→ **Task prompt**:
Repeat word for word the opening stretch of the entries, from the first line through the line containing "a-In-Ga-O (cation ratio".

(Stored items)
+++

Computed values

amorphous InGaZnO4 (cooled at 270 K/ps), nearest metal to an H on metal at an O vacancy holding one H (charge +1) by LAK ΔSCF on r2SCAN geometries (remark: not checked against measurements; a learned potential made the glass; some sites include a lasting rearrangement of the glass) -> 1σ scatter in ΔEB(Ga 2p) over 14 sites where the atom is Ga 0.41 eV, 1σ scatter in ΔEB(Zn 2p) over 8 sites where the atom is Zn 0.38 eV
amorphous In-Ga oxide (In:Ga = 1:1), nearest metal to an H on metal at interstitial H (charge -1) by HSE06 ΔSCF on r2SCAN geometries (remark: not checked against measurements; a learned potential made the glass; some sites include a lasting rearrangement of the glass; most sites probably have a lower form) -> 1σ scatter in ΔEB(Ga 2p) over 10 sites where the atom is Ga 0.19 eV, 1σ scatter in ΔEB(In 3d) over 6 sites where the atom is In 0.37 eV
a-In-Ga-O (cation ratio In:Ga = 3:1), metal atom (of those within 4 Å) whose 1s level changes most at interstitial H (charge +1) by LAK ΔSCF on r2SCAN geometries (remark: not checked against measurements; a learned potential made the glass; some sites aren't minima in HSE06; some sites include a lasting rearrangement of the glass) -> 1σ scatter in ΔEB(Ga 2p) over 4 sites where the atom is Ga 0.19 eV
amorphous indium gallium zinc oxide with an atomic ratio of In:Ga:Zn = 1:3:2, nearest metal to an H on metal at an O vacancy holding two H (charge +2) by LAK ΔSCF on r2SCAN geometries (remark: not checked against measurements; a learned potential made the glass; some sites include a lasting rearrangement of the glass) -> 1σ scatter in ΔEB(Ga 2p) over 6 sites where the atom is Ga 0.48 eV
Within PET-OMat-S (machine-learned potential), NiSbTe4 (space group P2/m) is found to have a formation energy per atom of -0.09 eV atom⁻¹. Within MACE-MPA-0 (machine-learned potential), Ni<sub>3</sub>Co<sub>4</sub>Fe<sub>7</sub> (space group P4mm) (shear strain of +2.25% between the [110] and [001] directions) is found to have a strain-induced change in total energy of 2.412 meV/atom and a shear stress σ<sub>s</sub> of 2.928 GPa. ordered In<sub>0.5</sub>Ga<sub>1.5</sub>O<sub>3</sub> (space group R3) (+1% biaxial strain parallel to (0001)) was studied in GGA-PBEsol, where its length of lattice vector a equals 5.186 Å, its c-axis lattice parameter equals 13.59 Å, its density ρ equals 6.610 g/cm³, its mean nearest-neighbor separation equals 1.965 Å, its shortest center-to-vertex distance in the Ga coordination polyhedron equals 1.938 Å and its longest Ga bond length in the first coordination shell equals 2.112 Å. Within DFT-LDA, Be<sub>2</sub>MgP<sub>2</sub> (space group P-3m1) (-2.4% uniaxial strain parallel to [11-20]) is found to have an atomic volume of 13.6 Å3/atom. BaTe (space group Fm-3m) (at the lattice parameters of SrTe) was studied in GW (G0W0@PBE), where its calculated electronic band gap equals 2.21 eV. Within GGA-PBEsol, Cd3Zn2S3Se2 (space group Cm) (+2.25% shear strain between [001] and [010]) is found to have a calculated direct gap E<sub>g</sub>,dir of 0.937 eV. Within GGA-PBEsol, Nb<sub>2</sub>O<sub>5</sub> (space group P2/m) is found to have a relative energy E<sub>rel</sub> (reference: I4/mmm structure) of -121.4 meV/atom. CrLi<sub>3</sub>Na<sub>2</sub>F<sub>8</sub> (space group R-3m) was studied in PBE+U, where its length of lattice vector a equals 6.182 Å and its c-axis lattice parameter equals 15.72 Å.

+++

→ **Reply to the task**:
Computed values

amorphous InGaZnO4 (cooled at 270 K/ps), nearest metal to an H on metal at an O vacancy holding one H (charge +1) by LAK ΔSCF on r2SCAN geometries (remark: not checked against measurements; a learned potential made the glass; some sites include a lasting rearrangement of the glass) -> 1σ scatter in ΔEB(Ga 2p) over 14 sites where the atom is Ga 0.41 eV, 1σ scatter in ΔEB(Zn 2p) over 8 sites where the atom is Zn 0.38 eV
amorphous In-Ga oxide (In:Ga = 1:1), nearest metal to an H on metal at interstitial H (charge -1) by HSE06 ΔSCF on r2SCAN geometries (remark: not checked against measurements; a learned potential made the glass; some sites include a lasting rearrangement of the glass; most sites probably have a lower form) -> 1σ scatter in ΔEB(Ga 2p) over 10 sites where the atom is Ga 0.19 eV, 1σ scatter in ΔEB(In 3d) over 6 sites where the atom is In 0.37 eV
a-In-Ga-O (cation ratio In:Ga = 3:1), metal atom (of those within 4 Å) whose 1s level changes most at interstitial H (charge +1) by LAK ΔSCF on r2SCAN geometries (remark: not checked against measurements; a learned potential made the glass; some sites aren't minima in HSE06; some sites include a lasting rearrangement of the glass) -> 1σ scatter in ΔEB(Ga 2p) over 4 sites where the atom is Ga 0.19 eV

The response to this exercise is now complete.